**What is being asked**
From the records below, state how many lines include the word "shifted", giving only that number.

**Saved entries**
───

First-principles data

crystal	space group	system	functional	result
GdMgZn₂	Fm3̄m	Mössbauer signal from 155Gd nuclei	DFT (r2SCAN)	gadolinium isomer shift δIS (rel. to source in SmPd₃ matrix) 0.44 mm/s; quadrupole coupling eQV_zz at the Gd site -0.29 mm/s; principal EFG component Vzz at the Gd site -0.65 ×10²¹ V/m²; asymmetry parameter of the electric field gradient at Gd 0.00
Au2CuAl	Cm	-	DFT (r2SCAN)	ε′(633 nm) -14; imaginary permittivity ε″ at 633 nm 15
BaCaNiF₆	P3̄1c	-	r2SCAN+U	average QTAIM atomic volume of Ba 26.5 Å^3; average QTAIM atomic volume of Ca 11.7 Å^3; average QTAIM atomic volume of Ni 8.9 Å^3; average QTAIM atomic volume of F 16.9 Å^3
CsMgMoF₆	Imma	-	hybrid DFT (HSE06)	largest magnitude of the magnetisation integrated over one Mo-centred atomic sphere 1.73 μ_B
Pd6GaGe	P4/mmm	-	DFT (r2SCAN)	ΔEf -0.4 eV/atom
RhGa₂Al	Cmcm	-	DFT (r2SCAN)	per-atom electron population of the occupied Al(3p) states 1.8; occupied Al 3p band centre relative to EF -4.64 eV
C₁₆H₁₄N₂O₁₀	P1̄	-	r2SCAN+rVV10	valence-band separation Ev1 − Ev2 0.44 eV
Sr₈Sn₂Si	C2/m	-	DFT (r2SCAN)	volume 39 Å^3/atom
SrAg₂GeSe₄	I222	-	r2SCAN+rVV10 shifted to the HSE06 gap	theoretical optical absorption onset relative to Eg 1.22 eV; absorption threshold for vertical transitions at α = 10 μm⁻¹ 2.79 eV; optical absorption coefficient for vertical transitions at a wavelength of 589 nm 1.4 per μm; η_max of an ideal 0.5 μm thick solar cell (direct transitions only) 10.2 %
EuFe4P12	Im-3	-	DFT (r2SCAN)	CIELAB lightness L* 72; CIELAB a* -1; colour coordinate b* -3; C* (CIELAB color) 3
LaRh2Ga9	P6/mmm	-	DFT (r2SCAN)	hyperbolic bandwidth 0.00 eV; average interband ε₂ between 800 and 2500 nm 34
Y₂Ag₇	Cmcm	-	DFT (r2SCAN)	average Y Bader charge 1.70 e; average Ag Bader charge -0.49 e
SrY₂Sn₂	P4/mbm	-	DFT (r2SCAN)	magnetization M 0.0 Bohr magnetons per atom
La₂Ag₄Ga₃Sn	P4̄m2	-	DFT (r2SCAN)	ΔEf -0.4 eV/atom
C11H14N2O3	P1	-	r2SCAN+rVV10	average QTAIM atomic volume of C 9.5 Å^3; average QTAIM atomic volume of H 6.1 Å^3; average QTAIM atomic volume of O 14.7 Å^3; average QTAIM atomic volume of N 13.2 Å^3
CaAg₂Sn	Pmmn	-	DFT (r2SCAN)	reflectance at a wavelength of 450 nm 62 %; reflectance at a wavelength of 550 nm 64 %; reflectance at a wavelength of 633 nm 66 %; reflectance at a wavelength of 650 nm 66 %
CrMnIr2	P4/mmm	-	DFT (r2SCAN)	bare plasma frequency ωpl 5.43 eV; √⟨v_F²⟩ 4.48 ×10⁵ m/s; bulk resistivity × electron mean free path 8.44 ×10⁻¹⁶ Ω m²; lowest Drude plasma frequency 4.86 eV; Drude plasma energy (maximum over directions) 5.69 eV; product of resistivity and electron mean free path along the most favourable axis 7.92 ×10⁻¹⁶ Ω m²
NaErO₂	R3̄m	-	r2SCAN shifted to the HSE06 gap	refractive index n (λ → ∞) 1.80; high-frequency dielectric constant ε∞ 3.24; n(589 nm) 1.83; optical birefringence (λ → ∞) 0.088; 589 nm birefringence 0.093; Abbe's number 43
CrPd₂Cu	P4/mmm	-	DFT (r2SCAN)	logarithmic volume derivative of the magnetic moment 0.47; inverse volume compressibility 158 GPa
Cu₂ZrGa	Fm3̄m	-	DFT (r2SCAN)	ΔEf -0.3 eV/atom
GeV₄Se₄S₄	F4̄3m	-	DFT (r2SCAN)	reflectance at a wavelength of 450 nm 34 %; reflectance at a wavelength of 550 nm 29 %; reflectance at a wavelength of 633 nm 25 %; reflectance at a wavelength of 650 nm 26 %
Cr3MnIr12	P4/mmm	-	DFT (r2SCAN)	density of states at the Fermi level 0.67 per eV per atom
C4H4FN3O	P21/c	-	r2SCAN+rVV10	average QTAIM atomic volume of C 6.6 Å^3; average QTAIM atomic volume of H 3.3 Å^3; average QTAIM atomic volume of O 17.9 Å^3; average QTAIM atomic volume of N 14.7 Å^3; average QTAIM atomic volume of F 14.0 Å^3
C₁₉H₁₆O	Cc	-	hybrid DFT (HSE06)	theoretical band-gap energy 3.1 eV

───

**Solution to this problem**
2